> **Assignment**
Whatever lines the data contains, output all of them unchanged.

> **Recorded data**
------------

DFT results

crystal, space group, method, result
magnesium zirconium nitride Mg2ZrN2, P-3m1, PET-OMAD-S (machine-learned potential), lowest optical phonon frequency at Γ (imaginary shown as negative) 171.4 cm⁻¹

------------

> **Written solution**
DFT results

crystal, space group, method, result
magnesium zirconium nitride Mg2ZrN2, P-3m1, PET-OMAD-S (machine-learned potential), lowest optical phonon frequency at Γ (imaginary shown as negative) 171.4 cm⁻¹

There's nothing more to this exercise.